> **Aim of the exercise**: Please copy, exactly as they appear below, the lines from the one containing "Answer: (0/+) charge transition level above the VBM 2.89" through the one containing "A: The (0/+) charge transition level above the VBM is 0.62".
====
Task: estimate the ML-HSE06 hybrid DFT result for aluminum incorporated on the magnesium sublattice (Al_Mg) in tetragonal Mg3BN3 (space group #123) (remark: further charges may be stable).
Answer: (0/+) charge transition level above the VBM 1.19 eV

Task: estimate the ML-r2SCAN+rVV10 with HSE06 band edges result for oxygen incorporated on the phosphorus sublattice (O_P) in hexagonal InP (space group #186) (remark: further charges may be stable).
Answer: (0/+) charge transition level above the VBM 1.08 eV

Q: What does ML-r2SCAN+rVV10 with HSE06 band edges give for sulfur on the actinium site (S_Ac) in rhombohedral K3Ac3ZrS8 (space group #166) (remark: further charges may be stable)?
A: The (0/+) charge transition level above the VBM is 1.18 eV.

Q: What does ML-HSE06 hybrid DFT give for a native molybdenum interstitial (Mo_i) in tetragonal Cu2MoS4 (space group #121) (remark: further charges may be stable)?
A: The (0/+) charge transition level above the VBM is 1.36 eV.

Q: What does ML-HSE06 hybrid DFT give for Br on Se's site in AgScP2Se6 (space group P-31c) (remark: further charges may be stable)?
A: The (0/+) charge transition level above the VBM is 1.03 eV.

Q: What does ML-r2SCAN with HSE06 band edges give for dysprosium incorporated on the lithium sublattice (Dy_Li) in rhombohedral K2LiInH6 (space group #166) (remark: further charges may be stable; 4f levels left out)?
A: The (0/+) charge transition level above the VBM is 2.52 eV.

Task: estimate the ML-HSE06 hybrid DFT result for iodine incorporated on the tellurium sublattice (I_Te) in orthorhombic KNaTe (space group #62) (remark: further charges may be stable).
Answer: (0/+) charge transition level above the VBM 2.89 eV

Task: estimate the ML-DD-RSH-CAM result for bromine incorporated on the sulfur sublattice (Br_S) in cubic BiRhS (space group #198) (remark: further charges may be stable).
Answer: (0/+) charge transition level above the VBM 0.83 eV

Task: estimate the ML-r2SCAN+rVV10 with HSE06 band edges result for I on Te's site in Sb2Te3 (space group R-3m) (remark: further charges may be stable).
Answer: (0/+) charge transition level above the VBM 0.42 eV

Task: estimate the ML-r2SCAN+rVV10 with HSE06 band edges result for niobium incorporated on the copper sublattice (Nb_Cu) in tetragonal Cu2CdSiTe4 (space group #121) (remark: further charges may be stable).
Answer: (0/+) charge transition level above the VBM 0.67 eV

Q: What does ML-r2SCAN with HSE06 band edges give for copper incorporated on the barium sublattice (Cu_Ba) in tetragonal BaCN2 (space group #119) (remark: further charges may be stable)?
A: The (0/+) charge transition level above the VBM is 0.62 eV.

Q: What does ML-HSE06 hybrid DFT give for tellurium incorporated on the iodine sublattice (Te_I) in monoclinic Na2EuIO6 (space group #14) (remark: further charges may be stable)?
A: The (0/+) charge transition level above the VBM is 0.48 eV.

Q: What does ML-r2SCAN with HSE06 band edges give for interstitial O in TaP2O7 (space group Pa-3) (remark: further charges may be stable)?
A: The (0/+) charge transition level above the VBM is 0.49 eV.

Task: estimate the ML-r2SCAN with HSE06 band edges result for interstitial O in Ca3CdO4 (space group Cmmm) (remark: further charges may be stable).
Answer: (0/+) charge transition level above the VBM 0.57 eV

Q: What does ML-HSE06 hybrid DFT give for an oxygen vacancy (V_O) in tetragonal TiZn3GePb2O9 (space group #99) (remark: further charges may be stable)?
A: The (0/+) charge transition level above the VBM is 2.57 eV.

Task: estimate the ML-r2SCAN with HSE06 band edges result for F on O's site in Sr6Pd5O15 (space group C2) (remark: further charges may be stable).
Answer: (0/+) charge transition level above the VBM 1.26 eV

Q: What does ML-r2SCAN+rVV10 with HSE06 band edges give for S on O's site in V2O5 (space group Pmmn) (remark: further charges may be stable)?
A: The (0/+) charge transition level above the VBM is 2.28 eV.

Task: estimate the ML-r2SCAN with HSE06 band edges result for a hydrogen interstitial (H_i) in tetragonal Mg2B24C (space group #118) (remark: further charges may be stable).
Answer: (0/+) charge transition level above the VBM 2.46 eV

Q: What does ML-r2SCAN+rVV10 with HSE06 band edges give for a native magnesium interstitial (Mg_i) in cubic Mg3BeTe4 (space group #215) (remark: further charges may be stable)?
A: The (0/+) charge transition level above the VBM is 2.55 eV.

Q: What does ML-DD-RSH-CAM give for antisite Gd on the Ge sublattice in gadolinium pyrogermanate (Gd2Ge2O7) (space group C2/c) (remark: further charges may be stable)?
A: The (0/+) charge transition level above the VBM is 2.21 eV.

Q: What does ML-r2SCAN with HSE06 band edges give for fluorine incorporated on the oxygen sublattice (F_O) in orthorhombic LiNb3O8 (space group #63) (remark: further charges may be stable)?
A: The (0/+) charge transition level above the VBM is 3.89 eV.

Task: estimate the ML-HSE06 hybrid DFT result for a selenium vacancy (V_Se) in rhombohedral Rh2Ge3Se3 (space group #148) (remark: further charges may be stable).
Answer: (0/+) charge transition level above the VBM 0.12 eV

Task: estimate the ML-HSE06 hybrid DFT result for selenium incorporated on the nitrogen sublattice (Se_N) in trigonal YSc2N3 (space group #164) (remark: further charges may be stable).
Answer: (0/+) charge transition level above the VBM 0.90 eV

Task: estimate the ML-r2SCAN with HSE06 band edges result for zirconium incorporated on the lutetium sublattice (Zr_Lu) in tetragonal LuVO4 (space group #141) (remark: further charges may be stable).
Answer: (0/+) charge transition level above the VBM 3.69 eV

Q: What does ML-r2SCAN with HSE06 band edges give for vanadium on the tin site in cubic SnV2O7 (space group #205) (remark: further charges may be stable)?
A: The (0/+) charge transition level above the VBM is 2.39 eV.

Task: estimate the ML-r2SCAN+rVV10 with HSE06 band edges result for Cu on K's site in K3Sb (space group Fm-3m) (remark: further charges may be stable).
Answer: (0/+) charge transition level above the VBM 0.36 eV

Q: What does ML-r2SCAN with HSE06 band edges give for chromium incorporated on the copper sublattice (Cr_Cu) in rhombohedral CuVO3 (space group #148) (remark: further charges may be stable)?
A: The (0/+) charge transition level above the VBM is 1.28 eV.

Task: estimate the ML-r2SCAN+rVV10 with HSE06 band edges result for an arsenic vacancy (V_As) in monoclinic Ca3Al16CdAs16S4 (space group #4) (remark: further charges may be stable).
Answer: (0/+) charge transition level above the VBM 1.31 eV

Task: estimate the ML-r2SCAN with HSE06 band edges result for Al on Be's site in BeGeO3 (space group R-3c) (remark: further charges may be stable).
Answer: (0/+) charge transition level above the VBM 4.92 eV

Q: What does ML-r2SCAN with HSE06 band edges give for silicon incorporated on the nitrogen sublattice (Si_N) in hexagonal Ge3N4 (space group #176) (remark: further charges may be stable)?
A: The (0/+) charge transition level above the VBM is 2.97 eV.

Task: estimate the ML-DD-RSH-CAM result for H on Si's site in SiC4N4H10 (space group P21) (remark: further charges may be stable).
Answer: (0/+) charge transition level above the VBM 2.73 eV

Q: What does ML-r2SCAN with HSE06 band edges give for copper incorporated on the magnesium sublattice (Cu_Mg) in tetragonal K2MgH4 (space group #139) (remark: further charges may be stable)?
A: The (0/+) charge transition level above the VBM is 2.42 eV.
====
> **Written solution**:
Answer: (0/+) charge transition level above the VBM 2.89 eV

Task: estimate the ML-DD-RSH-CAM result for bromine incorporated on the sulfur sublattice (Br_S) in cubic BiRhS (space group #198) (remark: further charges may be stable).
Answer: (0/+) charge transition level above the VBM 0.83 eV

Task: estimate the ML-r2SCAN+rVV10 with HSE06 band edges result for I on Te's site in Sb2Te3 (space group R-3m) (remark: further charges may be stable).
Answer: (0/+) charge transition level above the VBM 0.42 eV

Task: estimate the ML-r2SCAN+rVV10 with HSE06 band edges result for niobium incorporated on the copper sublattice (Nb_Cu) in tetragonal Cu2CdSiTe4 (space group #121) (remark: further charges may be stable).
Answer: (0/+) charge transition level above the VBM 0.67 eV

Q: What does ML-r2SCAN with HSE06 band edges give for copper incorporated on the barium sublattice (Cu_Ba) in tetragonal BaCN2 (space group #119) (remark: further charges may be stable)?
A: The (0/+) charge transition level above the VBM is 0.62 eV.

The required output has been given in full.